Your instructions: Among the entries below, one stretch runs from the line that contains "Li 2.027 2.024 41.106" through the line that contains "F 2.025 2.026 7.208". Repeat that stretch exactly, ends included, and only that.

Listed records:

Relaxed structures: Fm-3m LiF(100) on Fm-3m CaS(100)

2 cells of LiF(100) on 1 of CaS(100), with [010] along [011]; the film is strained by +1.3% and +1.3% in the plane and −0.6% along its normal. The learned potential PET-MAD placed the film on the substrate, for up to three pairs of terminations. DFT then relaxed up to 6 Å on each side of the interface, with the rest of the substrate held and the rest of the film rigid, and the same atoms of each slab alone.

The interface (7 Ca, 18 F, 18 Li and 7 S atoms), relaxed in r2SCAN+rVV10:
50
Lattice="4.0193 0 0 0 4.0193 0 0 0 50.4" pbc="T T F"
S 2.013 2.008 7.298
Ca 0.003 4.017 7.379
Ca 2.012 2.009 10.138
S 0.001 4.019 10.173
Ca 0 0 12.995
S 2.01 2.01 12.995
S 0 0 15.837
Ca 2.01 2.01 15.837
Ca 0 0 18.679
S 2.01 2.01 18.679
S 0.003 0.002 21.515
Ca 2.013 2.013 21.522
Ca 0.005 0.005 24.325
S 2.014 2.014 24.371
F 0.01 0.01 26.902
Li 2.017 0.007 27.205
Li 0.009 2.02 27.206
F 2.02 2.022 27.406
F 2.02 0.012 29.243
F 0.011 2.021 29.243
Li 2.021 2.021 29.25
Li 0.01 0.013 29.277
F 0.011 0.013 31.23
Li 2.02 0.011 31.231
Li 0.011 2.022 31.231
F 2.021 2.022 31.236
Li 0.011 0.013 33.209
F 2.021 0.013 33.209
F 0.011 2.023 33.209
Li 2.021 2.023 33.209
F 0.011 0.013 35.18
Li 2.021 0.013 35.18
Li 0.011 2.023 35.18
F 2.021 2.023 35.18
Li 0.011 0.013 37.15
F 2.021 0.013 37.15
F 0.011 2.023 37.15
Li 2.021 2.023 37.15
F 0.011 0.013 39.121
Li 2.021 0.013 39.121
Li 0.011 2.023 39.121
F 2.021 2.023 39.121
Li 0.017 0.015 41.106
F 2.022 0.013 41.094
F 0.013 2.022 41.094
Li 2.027 2.024 41.106
Li 2.024 0.011 43.025
Li 0.014 2.021 43.025
F 0.014 0.013 43.105
F 2.024 2.023 43.105

The strained slab of Fm-3m LiF(100) alone (18 F and 18 Li atoms), relaxed in r2SCAN+rVV10:
36
Lattice="4.0193 0 0 0 4.0193 0 0 0 30.24" pbc="T T F"
F 0.015 0.016 7.208
F 2.025 2.026 7.208
Li 2.024 0.013 7.269
Li 0.014 2.023 7.267
Li 0.015 0.012 9.192
F 2.024 0.016 9.206
F 0.015 2.026 9.206
Li 2.023 2.023 9.191
F 0.014 0.016 11.174
Li 2.023 0.015 11.176
Li 0.013 2.027 11.178
F 2.024 2.026 11.174
Li 0.014 0.016 13.151
F 2.024 0.016 13.151
F 0.014 2.026 13.151
Li 2.024 2.026 13.151
F 0.014 0.016 15.122
Li 2.024 0.016 15.122
Li 0.014 2.026 15.122
F 2.024 2.026 15.122
Li 0.014 0.016 17.092
F 2.024 0.016 17.092
F 0.014 2.026 17.092
Li 2.024 2.026 17.092
F 0.014 0.016 19.063
Li 2.024 0.016 19.063
Li 0.014 2.026 19.063
F 2.024 2.026 19.063
Li 0.02 0.018 21.047
F 2.025 0.016 21.036
F 0.015 2.025 21.036
Li 2.03 2.027 21.047
F 0.017 0.017 23.047
Li 2.026 0.014 22.967
Li 0.017 2.024 22.967
F 2.026 2.026 23.047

Solved exercise:
Li 2.027 2.024 41.106
Li 2.024 0.011 43.025
Li 0.014 2.021 43.025
F 0.014 0.013 43.105
F 2.024 2.023 43.105

The strained slab of Fm-3m LiF(100) alone (18 F and 18 Li atoms), relaxed in r2SCAN+rVV10:
36
Lattice="4.0193 0 0 0 4.0193 0 0 0 30.24" pbc="T T F"
F 0.015 0.016 7.208
F 2.025 2.026 7.208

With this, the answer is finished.